**Task brief**
Return every record exactly as it appears. Leave nothing out.

**Records for processing**
MnSi₄P₅ in P1 was studied in ML-r²SCAN, where its bulk modulus B0 equals 113 GPa.
TiBi₂Ca₃Ge₂O₁₂ in I4₁/acd was studied in ML-r²SCAN, where its bulk modulus B0 equals 106 GPa.
Within ML-r²SCAN, Rh₃Ca₂La in Cmmm is found to have a bulk modulus B0 of 80 GPa.
Na₃PO₃S in R3c was studied in ML-r²SCAN, where its bulk modulus B0 equals 41.8 GPa.
MnAlS₂O₈ in C2/m was studied in ML-r2SCAN+U, where its bulk modulus B0 equals 76 GPa.
Within ML-r2SCAN+rVV10, MnTlF₃ in Pc is found to have a bulk modulus B0 of 55 GPa.
Within ML-r²SCAN, SbOF in P212121 is found to have a bulk modulus B0 of 16.7 GPa.
Within ML-r²SCAN, Mg₃Sc₅ in P4/mmm is found to have a bulk modulus B0 of 50.6 GPa.
Ni₁₂Ga₉TiZr₂Y₆ in Cmmm was studied in ML-r²SCAN, where its bulk modulus B0 equals 119 GPa.
Within ML-r2SCAN+rVV10, CuRb₂P in Pnma is found to have a bulk modulus B0 of 22.5 GPa.
Within ML-r2SCAN+rVV10, BiGeTe₃ in P2₁/m is found to have a bulk modulus B0 of 29.8 GPa.
Within ML-r²SCAN, InRbGe in P4/nmm is found to have a bulk modulus B0 of 20.4 GPa.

**Answer below**
MnSi₄P₅ in P1 was studied in ML-r²SCAN, where its bulk modulus B0 equals 113 GPa.
TiBi₂Ca₃Ge₂O₁₂ in I4₁/acd was studied in ML-r²SCAN, where its bulk modulus B0 equals 106 GPa.
Within ML-r²SCAN, Rh₃Ca₂La in Cmmm is found to have a bulk modulus B0 of 80 GPa.
Na₃PO₃S in R3c was studied in ML-r²SCAN, where its bulk modulus B0 equals 41.8 GPa.
MnAlS₂O₈ in C2/m was studied in ML-r2SCAN+U, where its bulk modulus B0 equals 76 GPa.
Within ML-r2SCAN+rVV10, MnTlF₃ in Pc is found to have a bulk modulus B0 of 55 GPa.
Within ML-r²SCAN, SbOF in P212121 is found to have a bulk modulus B0 of 16.7 GPa.
Within ML-r²SCAN, Mg₃Sc₅ in P4/mmm is found to have a bulk modulus B0 of 50.6 GPa.
Ni₁₂Ga₉TiZr₂Y₆ in Cmmm was studied in ML-r²SCAN, where its bulk modulus B0 equals 119 GPa.
Within ML-r2SCAN+rVV10, CuRb₂P in Pnma is found to have a bulk modulus B0 of 22.5 GPa.
Within ML-r2SCAN+rVV10, BiGeTe₃ in P2₁/m is found to have a bulk modulus B0 of 29.8 GPa.
Within ML-r²SCAN, InRbGe in P4/nmm is found to have a bulk modulus B0 of 20.4 GPa.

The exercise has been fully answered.